__About this exercise__: Print each of the entries exactly, leaving nothing out.

__Records supplied__:
O 7.439 2.149 11.136
Ga 3.655 7.103 11.126
O 3.541 10.644 11.091
O 7.9 7.154 11.182
O 6.193 10.574 11.297
O 8.868 9.761 11.41
Ga 2.756 3.979 11.612
O 5.973 4.706 11.794
O 5.283 7.77 11.836
In 1.601 10.134 11.774
O 0.835 1.074 11.922
Zn 10.614 4.651 11.968
O 2.931 5.749 12.242
In 9.671 7.952 12.239
In 7.814 0.402 12.31
O 2.742 8.379 12.396
In 4.599 9.605 12.604
Zn 6.959 3.339 12.745
In 6.686 6.412 12.747
O 10.79 6.3 12.879
Zn 1.441 7.139 13.217
O 0.272 9.108 13.31
O 6.091 1.75 13.366
O 2.607 3.483 13.413
O 10.455 3.242 13.623
In 1.179 1.954 13.73
O 8.17 4.505 13.732
O 8.163 7.5 13.814
O 2.023 10.957 13.948
In 3.477 5.17 14.228
O 8.353 10.94 14.151
O 5.223 10.484 14.292
O 5.299 6.238 14.438
Si 0.899 9.978 14.567
Si 5.442 1.018 14.667
Si 9.304 3.792 14.666
O 3.988 1.709 15.094
O 2.15 6.546 15.088
O 10.791 10.998 15.178
Si 8.167 7.795 15.407
Si 9.232 10.55 15.405
O 8.563 2.614 15.517
O 4.02 8.279 15.588
O 1.62 2.712 15.738
Si 5.294 7.298 15.712
O 1.455 9.001 15.716
O 9.233 8.959 15.698
O 6.626 8.171 15.78
O 10.095 4.64 15.87
O 6.327 1.293 16.005
Si 2.514 7.838 16.031
H 1.019 3.394 16.081
Si 3.224 2.566 16.18
O 3.898 4.095 16.208
O 8.513 6.571 16.382
Si 7.809 1.619 16.56
O 8.693 0.283 16.726
O 5.061 6.347 17.002
Si 9.488 5.526 17.115
Si 4.745 4.847 17.463
O 3.127 1.952 17.632
O 2.527 7.568 17.608
O 6.094 4.067 17.734
O 7.747 2.184 18.068
O 8.619 4.64 18.133
O 10.579 6.257 18.067
O 0.746 0.813 18.408
Si 7.426 3.667 18.581
O 3.769 4.779 18.716
Si 2.026 1.773 18.812
O 1.43 3.211 19.24
Si 2.574 7.938 19.183
O 9.894 9.781 19.252
O 2.996 9.47 19.462
Si 10.857 0.066 19.573
Si 10.848 6.572 19.659
O 1.129 7.544 19.765
O 2.933 1.089 19.953
O 3.656 7.05 19.966
O 7.224 3.743 20.163
Si 3.818 5.473 20.196
O 9.922 1.149 20.352
O 0.105 5.152 20.421
O 9.674 7.431 20.387
Si 2.582 10.618 20.537
Si 1.246 4.017 20.648
Si 9.293 8.998 20.592
O 0.983 10.556 20.633
O 5.247 5.297 20.857
O 2.628 4.782 21.027
O 7.705 9.065 20.96
Si 6.457 4.41 21.427
Si 9.405 0.596 21.802
O 0.979 2.886 21.771
O 9.84 9.984 21.82
O 7.785 0.545 21.911
O 3.217 10.512 21.982
Si 7.254 10.017 22.232
O 5.811 3.222 22.294
O 7.402 5.39 22.254
O 5.663 9.882 22.332
O 10.065 1.52 22.945
Si 4.411 10.599 23.047
Si 0.487 2.271 23.185
O 8.811 7.388 23.347
O 9.673 4.988 23.403
O 4.881 1.079 23.47
Si 8.296 5.85 23.52
Si 5.293 2.616 23.675
O 7.87 9.723 23.71
O 1.408 1.218 24.029
O 3.941 3.356 24.231
O 0.517 3.482 24.237
O 0.978 6.007 24.3
Si 8.89 8.643 24.374
O 3.868 9.871 24.368
Si 10.816 4.894 24.514
O 6.461 2.83 24.788
O 3.26 7.312 24.845
O 10.334 9.136 24.825
O 7.594 5.607 24.924
Si 2.079 6.364 25.43
Si 4.022 8.641 25.39
O 5.611 8.338 25.452
Si 1.222 1.259 25.66
Si 3.468 3.517 25.765
O 8.185 8.161 25.785
O 2.751 4.946 25.974
O 10.263 4.906 26.059
O 10.801 1.828 26.193
O 2.392 2.345 26.284
O 1.548 10.798 26.265
Si 6.382 2.913 26.41
Si 6.766 8.248 26.547
O 1.319 7.152 26.619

__Worked solution__:
O 7.439 2.149 11.136
Ga 3.655 7.103 11.126
O 3.541 10.644 11.091
O 7.9 7.154 11.182
O 6.193 10.574 11.297
O 8.868 9.761 11.41
Ga 2.756 3.979 11.612
O 5.973 4.706 11.794
O 5.283 7.77 11.836
In 1.601 10.134 11.774
O 0.835 1.074 11.922
Zn 10.614 4.651 11.968
O 2.931 5.749 12.242
In 9.671 7.952 12.239
In 7.814 0.402 12.31
O 2.742 8.379 12.396
In 4.599 9.605 12.604
Zn 6.959 3.339 12.745
In 6.686 6.412 12.747
O 10.79 6.3 12.879
Zn 1.441 7.139 13.217
O 0.272 9.108 13.31
O 6.091 1.75 13.366
O 2.607 3.483 13.413
O 10.455 3.242 13.623
In 1.179 1.954 13.73
O 8.17 4.505 13.732
O 8.163 7.5 13.814
O 2.023 10.957 13.948
In 3.477 5.17 14.228
O 8.353 10.94 14.151
O 5.223 10.484 14.292
O 5.299 6.238 14.438
Si 0.899 9.978 14.567
Si 5.442 1.018 14.667
Si 9.304 3.792 14.666
O 3.988 1.709 15.094
O 2.15 6.546 15.088
O 10.791 10.998 15.178
Si 8.167 7.795 15.407
Si 9.232 10.55 15.405
O 8.563 2.614 15.517
O 4.02 8.279 15.588
O 1.62 2.712 15.738
Si 5.294 7.298 15.712
O 1.455 9.001 15.716
O 9.233 8.959 15.698
O 6.626 8.171 15.78
O 10.095 4.64 15.87
O 6.327 1.293 16.005
Si 2.514 7.838 16.031
H 1.019 3.394 16.081
Si 3.224 2.566 16.18
O 3.898 4.095 16.208
O 8.513 6.571 16.382
Si 7.809 1.619 16.56
O 8.693 0.283 16.726
O 5.061 6.347 17.002
Si 9.488 5.526 17.115
Si 4.745 4.847 17.463
O 3.127 1.952 17.632
O 2.527 7.568 17.608
O 6.094 4.067 17.734
O 7.747 2.184 18.068
O 8.619 4.64 18.133
O 10.579 6.257 18.067
O 0.746 0.813 18.408
Si 7.426 3.667 18.581
O 3.769 4.779 18.716
Si 2.026 1.773 18.812
O 1.43 3.211 19.24
Si 2.574 7.938 19.183
O 9.894 9.781 19.252
O 2.996 9.47 19.462
Si 10.857 0.066 19.573
Si 10.848 6.572 19.659
O 1.129 7.544 19.765
O 2.933 1.089 19.953
O 3.656 7.05 19.966
O 7.224 3.743 20.163
Si 3.818 5.473 20.196
O 9.922 1.149 20.352
O 0.105 5.152 20.421
O 9.674 7.431 20.387
Si 2.582 10.618 20.537
Si 1.246 4.017 20.648
Si 9.293 8.998 20.592
O 0.983 10.556 20.633
O 5.247 5.297 20.857
O 2.628 4.782 21.027
O 7.705 9.065 20.96
Si 6.457 4.41 21.427
Si 9.405 0.596 21.802
O 0.979 2.886 21.771
O 9.84 9.984 21.82
O 7.785 0.545 21.911
O 3.217 10.512 21.982
Si 7.254 10.017 22.232
O 5.811 3.222 22.294
O 7.402 5.39 22.254
O 5.663 9.882 22.332
O 10.065 1.52 22.945
Si 4.411 10.599 23.047
Si 0.487 2.271 23.185
O 8.811 7.388 23.347
O 9.673 4.988 23.403
O 4.881 1.079 23.47
Si 8.296 5.85 23.52
Si 5.293 2.616 23.675
O 7.87 9.723 23.71
O 1.408 1.218 24.029
O 3.941 3.356 24.231
O 0.517 3.482 24.237
O 0.978 6.007 24.3
Si 8.89 8.643 24.374
O 3.868 9.871 24.368
Si 10.816 4.894 24.514
O 6.461 2.83 24.788
O 3.26 7.312 24.845
O 10.334 9.136 24.825
O 7.594 5.607 24.924
Si 2.079 6.364 25.43
Si 4.022 8.641 25.39
O 5.611 8.338 25.452
Si 1.222 1.259 25.66
Si 3.468 3.517 25.765
O 8.185 8.161 25.785
O 2.751 4.946 25.974
O 10.263 4.906 26.059
O 10.801 1.828 26.193
O 2.392 2.345 26.284
O 1.548 10.798 26.265
Si 6.382 2.913 26.41
Si 6.766 8.248 26.547
O 1.319 7.152 26.619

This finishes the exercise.